> EXERCISE INSTRUCTIONS:
Line by line, copy the records below exactly.

Collected data

Formula  Space group  Case  Functional  Result
Hf<sub>2</sub>ZrFe<sub>4</sub>Ge<sub>4</sub>  C2/m, No. 12  Hf<sub>Ge</sub><sup>×</sup> (6-fold site), 33-atom cell  r²SCAN  average outward displacement of the defect's nearest neighbors 0.089 Å
La6Ga2NO  Fm-3m  neutral La vacancy, 30-atom cell  r²SCAN  average outward displacement of the defect's nearest neighbors 0.232 Å; maximum displacement of a host atom from its unrelaxed position 0.849 Å
YRhInGa4  P4/mmm  neutral Y vacancy, 28-atom cell  r²SCAN  average outward displacement of the defect's nearest neighbors -0.082 Å; maximum displacement of a host atom from its unrelaxed position 0.228 Å
Hf<sub>3</sub>Nb<sub>4</sub>C<sub>2</sub>N<sub>5</sub>  Cm, No. 8  V<sub>N</sub><sup>×</sup> (site 3 of 5), 42-atom cell  r²SCAN  average outward displacement of the defect's nearest neighbors 0.017 Å; maximum displacement of a host atom from its unrelaxed position 0.099 Å
ZrAuZn<sub>4</sub>  P6/mmm, No. 191  V<sub>Zr</sub><sup>×</sup>, 36-atom cell  r²SCAN  average outward displacement of the defect's nearest neighbors -0.078 Å; maximum displacement of a host atom from its unrelaxed position 0.089 Å
WMo5C3  Cm  neutral W vacancy, 36-atom cell  r²SCAN  average outward displacement of the defect's nearest neighbors -0.042 Å; maximum displacement of a host atom from its unrelaxed position 0.080 Å
In<sub>2</sub>Ga<sub>2</sub>P<sub>3</sub>Sb  P1, No. 1  In<sub>P</sub><sup>×</sup> (next to 1 Ga and 3 In), 32-atom cell  r²SCAN  average outward displacement of the defect's nearest neighbors 0.152 Å; maximum displacement of a host atom from its unrelaxed position 0.265 Å
ZrTiSi<sub>2</sub>Se<sub>2</sub>  P4mm, No. 99  Se<sub>Si</sub><sup>×</sup>, 24-atom cell  r²SCAN  average outward displacement of the defect's nearest neighbors 0.045 Å; maximum displacement of a host atom from its unrelaxed position 0.097 Å
Fe<sub>3</sub>Ga  Pm-3n, No. 223  Fe<sub>Ga</sub><sup>×</sup>, 32-atom cell  r²SCAN  average outward displacement of the defect's nearest neighbors -0.024 Å; maximum displacement of a host atom from its unrelaxed position 0.025 Å
Nb10Ga3Sn3  P1  neutral Nb vacancy (next to 1 Ga, 2 Nb and 3 Sn), 32-atom cell  r²SCAN  average outward displacement of the defect's nearest neighbors -0.128 Å; maximum displacement of a host atom from its unrelaxed position 0.160 Å
HfAgZn<sub>14</sub>  Amm2, No. 38  V<sub>Zn</sub><sup>×</sup> (next to 14 Zn), 32-atom cell  r²SCAN  average outward displacement of the defect's nearest neighbors -0.042 Å; maximum displacement of a host atom from its unrelaxed position 0.095 Å
MnPtCu<sub>2</sub>  P4/mmm, No. 123  V<sub>Pt</sub><sup>×</sup>, 32-atom cell  GGA-PBEsol  average outward displacement of the defect's nearest neighbors -0.037 Å; maximum displacement of a host atom from its unrelaxed position 0.061 Å
BaRu<sub>2</sub>Ge<sub>2</sub>  Fddd, No. 70  Ru<sub>Ge</sub><sup>×</sup>, 30-atom cell  r²SCAN  average outward displacement of the defect's nearest neighbors -0.042 Å; maximum displacement of a host atom from its unrelaxed position 0.101 Å
NbCo<sub>9</sub>Al<sub>2</sub>  P4/mmm, No. 123  Nb<sub>Al</sub><sup>×</sup>, 48-atom cell  GGA-PBEsol  average outward displacement of the defect's nearest neighbors 0.047 Å; maximum displacement of a host atom from its unrelaxed position 0.063 Å
ScFe<sub>5</sub>Ga<sub>7</sub>  Imm2, No. 44  Fe<sub>Ga</sub><sup>×</sup> (next to 5 Fe, 5 Ga and 2 Sc), 26-atom cell  r²SCAN  average outward displacement of the defect's nearest neighbors -0.047 Å; maximum displacement of a host atom from its unrelaxed position 0.224 Å
Ti3InN2  P63/mmc  neutral N vacancy, 48-atom cell  r²SCAN  average outward displacement of the defect's nearest neighbors 0.050 Å; maximum displacement of a host atom from its unrelaxed position 0.064 Å
Ge<sub>6</sub>S<sub>3</sub>Se<sub>2</sub>Te  Cm, No. 8  S<sub>Se</sub><sup>×</sup> (site 2 of 2), 36-atom cell  GGA-PBEsol  average outward displacement of the defect's nearest neighbors -0.051 Å; maximum displacement of a host atom from its unrelaxed position 0.088 Å
Cd<sub>3</sub>Hg<sub>3</sub>S<sub>4</sub>Se<sub>2</sub>  P3m1, No. 156  V<sub>Cd</sub><sup>×</sup> (next to 3 S and 1 Se), 36-atom cell  r²SCAN  average outward displacement of the defect's nearest neighbors -0.095 Å; maximum displacement of a host atom from its unrelaxed position 0.269 Å
HfZr<sub>4</sub>Ag  P4/mmm, No. 123  V<sub>Hf</sub><sup>×</sup>, 24-atom cell  r²SCAN  average outward displacement of the defect's nearest neighbors -0.019 Å; maximum displacement of a host atom from its unrelaxed position 0.062 Å
ZrMo<sub>2</sub>N<sub>3</sub>  P6<sub>3</sub>/mcm, No. 193  V<sub>Mo</sub><sup>×</sup>, 36-atom cell  r²SCAN  average outward displacement of the defect's nearest neighbors 0.084 Å; maximum displacement of a host atom from its unrelaxed position 0.163 Å
HfTaB<sub>4</sub>  P6/mmm, No. 191  Hf<sub>Ta</sub><sup>×</sup>, 54-atom cell  r²SCAN  average outward displacement of the defect's nearest neighbors 0.010 Å; maximum displacement of a host atom from its unrelaxed position 0.011 Å
W<sub>3</sub>MoSe<sub>4</sub>Te<sub>4</sub>  P-6m2, No. 187  Se<sub>Mo</sub><sup>×</sup>, 48-atom cell  r2SCAN+rVV10  average outward displacement of the defect's nearest neighbors 0.113 Å; maximum displacement of a host atom from its unrelaxed position 0.162 Å
Tl2PdClBr3  Amm2  neutral Cl-on-Tl antisite, 28-atom cell  r²SCAN  average outward displacement of the defect's nearest neighbors -0.020 Å; maximum displacement of a host atom from its unrelaxed position 0.480 Å
HfAuAg  I4mm, No. 107  V<sub>Au</sub><sup>×</sup>, 27-atom cell  r²SCAN  average outward displacement of the defect's nearest neighbors -0.043 Å; maximum displacement of a host atom from its unrelaxed position 0.089 Å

> REPLY TO THE TASK:
Formula  Space group  Case  Functional  Result
Hf<sub>2</sub>ZrFe<sub>4</sub>Ge<sub>4</sub>  C2/m, No. 12  Hf<sub>Ge</sub><sup>×</sup> (6-fold site), 33-atom cell  r²SCAN  average outward displacement of the defect's nearest neighbors 0.089 Å
La6Ga2NO  Fm-3m  neutral La vacancy, 30-atom cell  r²SCAN  average outward displacement of the defect's nearest neighbors 0.232 Å; maximum displacement of a host atom from its unrelaxed position 0.849 Å
YRhInGa4  P4/mmm  neutral Y vacancy, 28-atom cell  r²SCAN  average outward displacement of the defect's nearest neighbors -0.082 Å; maximum displacement of a host atom from its unrelaxed position 0.228 Å
Hf<sub>3</sub>Nb<sub>4</sub>C<sub>2</sub>N<sub>5</sub>  Cm, No. 8  V<sub>N</sub><sup>×</sup> (site 3 of 5), 42-atom cell  r²SCAN  average outward displacement of the defect's nearest neighbors 0.017 Å; maximum displacement of a host atom from its unrelaxed position 0.099 Å
ZrAuZn<sub>4</sub>  P6/mmm, No. 191  V<sub>Zr</sub><sup>×</sup>, 36-atom cell  r²SCAN  average outward displacement of the defect's nearest neighbors -0.078 Å; maximum displacement of a host atom from its unrelaxed position 0.089 Å
WMo5C3  Cm  neutral W vacancy, 36-atom cell  r²SCAN  average outward displacement of the defect's nearest neighbors -0.042 Å; maximum displacement of a host atom from its unrelaxed position 0.080 Å
In<sub>2</sub>Ga<sub>2</sub>P<sub>3</sub>Sb  P1, No. 1  In<sub>P</sub><sup>×</sup> (next to 1 Ga and 3 In), 32-atom cell  r²SCAN  average outward displacement of the defect's nearest neighbors 0.152 Å; maximum displacement of a host atom from its unrelaxed position 0.265 Å
ZrTiSi<sub>2</sub>Se<sub>2</sub>  P4mm, No. 99  Se<sub>Si</sub><sup>×</sup>, 24-atom cell  r²SCAN  average outward displacement of the defect's nearest neighbors 0.045 Å; maximum displacement of a host atom from its unrelaxed position 0.097 Å
Fe<sub>3</sub>Ga  Pm-3n, No. 223  Fe<sub>Ga</sub><sup>×</sup>, 32-atom cell  r²SCAN  average outward displacement of the defect's nearest neighbors -0.024 Å; maximum displacement of a host atom from its unrelaxed position 0.025 Å
Nb10Ga3Sn3  P1  neutral Nb vacancy (next to 1 Ga, 2 Nb and 3 Sn), 32-atom cell  r²SCAN  average outward displacement of the defect's nearest neighbors -0.128 Å; maximum displacement of a host atom from its unrelaxed position 0.160 Å
HfAgZn<sub>14</sub>  Amm2, No. 38  V<sub>Zn</sub><sup>×</sup> (next to 14 Zn), 32-atom cell  r²SCAN  average outward displacement of the defect's nearest neighbors -0.042 Å; maximum displacement of a host atom from its unrelaxed position 0.095 Å
MnPtCu<sub>2</sub>  P4/mmm, No. 123  V<sub>Pt</sub><sup>×</sup>, 32-atom cell  GGA-PBEsol  average outward displacement of the defect's nearest neighbors -0.037 Å; maximum displacement of a host atom from its unrelaxed position 0.061 Å
BaRu<sub>2</sub>Ge<sub>2</sub>  Fddd, No. 70  Ru<sub>Ge</sub><sup>×</sup>, 30-atom cell  r²SCAN  average outward displacement of the defect's nearest neighbors -0.042 Å; maximum displacement of a host atom from its unrelaxed position 0.101 Å
NbCo<sub>9</sub>Al<sub>2</sub>  P4/mmm, No. 123  Nb<sub>Al</sub><sup>×</sup>, 48-atom cell  GGA-PBEsol  average outward displacement of the defect's nearest neighbors 0.047 Å; maximum displacement of a host atom from its unrelaxed position 0.063 Å
ScFe<sub>5</sub>Ga<sub>7</sub>  Imm2, No. 44  Fe<sub>Ga</sub><sup>×</sup> (next to 5 Fe, 5 Ga and 2 Sc), 26-atom cell  r²SCAN  average outward displacement of the defect's nearest neighbors -0.047 Å; maximum displacement of a host atom from its unrelaxed position 0.224 Å
Ti3InN2  P63/mmc  neutral N vacancy, 48-atom cell  r²SCAN  average outward displacement of the defect's nearest neighbors 0.050 Å; maximum displacement of a host atom from its unrelaxed position 0.064 Å
Ge<sub>6</sub>S<sub>3</sub>Se<sub>2</sub>Te  Cm, No. 8  S<sub>Se</sub><sup>×</sup> (site 2 of 2), 36-atom cell  GGA-PBEsol  average outward displacement of the defect's nearest neighbors -0.051 Å; maximum displacement of a host atom from its unrelaxed position 0.088 Å
Cd<sub>3</sub>Hg<sub>3</sub>S<sub>4</sub>Se<sub>2</sub>  P3m1, No. 156  V<sub>Cd</sub><sup>×</sup> (next to 3 S and 1 Se), 36-atom cell  r²SCAN  average outward displacement of the defect's nearest neighbors -0.095 Å; maximum displacement of a host atom from its unrelaxed position 0.269 Å
HfZr<sub>4</sub>Ag  P4/mmm, No. 123  V<sub>Hf</sub><sup>×</sup>, 24-atom cell  r²SCAN  average outward displacement of the defect's nearest neighbors -0.019 Å; maximum displacement of a host atom from its unrelaxed position 0.062 Å
ZrMo<sub>2</sub>N<sub>3</sub>  P6<sub>3</sub>/mcm, No. 193  V<sub>Mo</sub><sup>×</sup>, 36-atom cell  r²SCAN  average outward displacement of the defect's nearest neighbors 0.084 Å; maximum displacement of a host atom from its unrelaxed position 0.163 Å
HfTaB<sub>4</sub>  P6/mmm, No. 191  Hf<sub>Ta</sub><sup>×</sup>, 54-atom cell  r²SCAN  average outward displacement of the defect's nearest neighbors 0.010 Å; maximum displacement of a host atom from its unrelaxed position 0.011 Å
W<sub>3</sub>MoSe<sub>4</sub>Te<sub>4</sub>  P-6m2, No. 187  Se<sub>Mo</sub><sup>×</sup>, 48-atom cell  r2SCAN+rVV10  average outward displacement of the defect's nearest neighbors 0.113 Å; maximum displacement of a host atom from its unrelaxed position 0.162 Å
Tl2PdClBr3  Amm2  neutral Cl-on-Tl antisite, 28-atom cell  r²SCAN  average outward displacement of the defect's nearest neighbors -0.020 Å; maximum displacement of a host atom from its unrelaxed position 0.480 Å
HfAuAg  I4mm, No. 107  V<sub>Au</sub><sup>×</sup>, 27-atom cell  r²SCAN  average outward displacement of the defect's nearest neighbors -0.043 Å; maximum displacement of a host atom from its unrelaxed position 0.089 Å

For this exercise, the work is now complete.